> _Requirement_
Your answer should hold exactly the lines from the line containing "Sc5Si3/c-BN (110) interface" through the end of the entries that follow.

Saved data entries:
ScTa2BO8 (Cmc21) by ML-r2SCAN -> electronic permittivity by r2SCAN 4.73
Au (110)/single-layer SnO junction by ML-r2SCAN+rVV10 with HSE06 band edges (remark: this method failed a lab check) -> electron barrier 1.60 eV
VRh/AlGaAs2 (001) interface by ML-r2SCAN -> interface energy 0.50 J/m²
film of Fm-3m SnF3 (100) on Pa-3 PtAs2 (100) by ML-r2SCAN+rVV10 (remark: this method failed a lab check) -> work of separation 0.33 J/m²
a-Si0.446C0.554:H (44 at.% H, mass density 1.984 g cm⁻³) by ML-r2SCAN+rVV10 (remark: a learned potential made the glass) -> formation energy -0.03 eV/atom
amorphous silicon-arsenic-selenium-sulfur (15 at.% Si, 20 at.% As, 37 at.% Se and 28 at.% S) by ML-r2SCAN+D3 (remark: a learned potential made the glass) -> formation energy -0.25 eV/atom
rhombohedral bismuth tin sulfide Bi6SnS12(10-11) surface (R-3) by ML-r2SCAN -> work function 5.41 eV
monoclinic ZnWO3F2 (C2/m) by ML-r2SCANh -> static dielectric constant 12.6
InxAl1−xAs (x = 0.8125)–In0.125Ga0.875As0.125Sb0.875 heterointerface on GaSb(001) by ML-HSE06 + SOC (remark: this method failed a lab check) -> hole barrier from the first layer into the second -0.59 eV
tetragonal Ca2AgBi intermetallic (P4/mmm) by ML-r2SCAN+rVV10 -> predicted band gap 0.00 eV
C2/c LaNbO4 (110) covered by I4/mmm VNi3 (112) by ML-r2SCAN+rVV10 with HSE06 band edges (remark: this method failed a lab check) -> electron barrier 1.59 eV
amorphous B61Ti39 oxide by ML-r2SCAN+rVV10 (remark: a learned potential made the glass) -> Young's modulus 62 GPa
a-Si27.6Sr4.4La4.4O58.5N5.1 by an ML model of a learned potential -> density 3.12 g/cm³
Mg (10-10)/single-layer Bi2Se3 junction by ML-r2SCAN+rVV10 -> unrelaxed work of separation 1.86 J/m²
Zr2Cu6Sn3S10 (Cc) by ML-HSE06 -> electronic permittivity 8.8
rhombohedral AgAsP (R3m) by ML-r2SCAN -> mean electron effective mass 0.236 m_e
Pbam Ca2SnO4 (111) covered by P21/c MoO2 (010) by ML-r2SCAN+rVV10 with HSE06 band edges (remark: this method failed a lab check) -> electron barrier 1.75 eV
Ba2Co2B16Te7Se15 (Pbcm), interstitial Ba by ML-DD-RSH-CAM (remark: further charges may be stable) -> transition level above valence band (0/-1) 1.75 eV
SrGa2As2 (P2/m), S on As's site, in the growth that favours it most by ML-r2SCAN with HSE06 band edges (remark: further charges may be stable) -> formation energy with Fermi level in mid gap 1.74 eV
monoclinic sodium aluminum sulfide Na3AlS3(10-4) surface (P21/c), from the bulk band edges by ML-r2SCAN -> ionization energy 4.99 eV
monoclinic radium manganese oxide Ra4MnO5 (C2) by ML-HSE06 -> predicted band gap 2.33 eV
Sc5Si3/c-BN (110) interface by ML-r2SCAN with HSE06 band edges (remark: this method failed a lab check) -> electron barrier 2.92 eV
tetragonal Sc8PtAg5 intermetallic (I-4) by ML-r2SCAN -> bulk modulus 80 GPa
Rh5ON4 (Immm), N and O on each other's sites, charge: 0 by ML-r2SCAN -> energy to exchange two nearby atoms 0.06 eV
Cs2(CrO2)2(SO4)3 (P-421m) by ML-r2SCAN -> hole mass 33 m_e
Mg solute in Cu at 600 K by ML-r2SCAN -> free energy of segregation to grain boundaries -0.46 eV
rhombohedral TiOs3C2N2 (R-3m) by ML-PBEsol -> shear modulus 202 GPa
orthorhombic Lu2Tl4Si2O9 (Cmc21) by ML-r2SCAN -> static dielectric constant 20.4
rhombohedral Ti4C3P(01-18) surface (R-3m) by ML-RPBE -> adsorption energy of CO by RPBE -0.91 eV
triclinic MnTiGeO5 (P-1) by ML-HSE06 -> predicted band gap 3.21 eV
Hf5Si3 on Si(001), with segregated Pt by ML-r2SCAN -> interface energy 0.54 J/m²
Rh (Fm-3m), dilute Sn solute by ML-r2SCAN -> heat of solution from its element -0.70 eV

> _Completed task_
Sc5Si3/c-BN (110) interface by ML-r2SCAN with HSE06 band edges (remark: this method failed a lab check) -> electron barrier 2.92 eV
tetragonal Sc8PtAg5 intermetallic (I-4) by ML-r2SCAN -> bulk modulus 80 GPa
Rh5ON4 (Immm), N and O on each other's sites, charge: 0 by ML-r2SCAN -> energy to exchange two nearby atoms 0.06 eV
Cs2(CrO2)2(SO4)3 (P-421m) by ML-r2SCAN -> hole mass 33 m_e
Mg solute in Cu at 600 K by ML-r2SCAN -> free energy of segregation to grain boundaries -0.46 eV
rhombohedral TiOs3C2N2 (R-3m) by ML-PBEsol -> shear modulus 202 GPa
orthorhombic Lu2Tl4Si2O9 (Cmc21) by ML-r2SCAN -> static dielectric constant 20.4
rhombohedral Ti4C3P(01-18) surface (R-3m) by ML-RPBE -> adsorption energy of CO by RPBE -0.91 eV
triclinic MnTiGeO5 (P-1) by ML-HSE06 -> predicted band gap 3.21 eV
Hf5Si3 on Si(001), with segregated Pt by ML-r2SCAN -> interface energy 0.54 J/m²
Rh (Fm-3m), dilute Sn solute by ML-r2SCAN -> heat of solution from its element -0.70 eV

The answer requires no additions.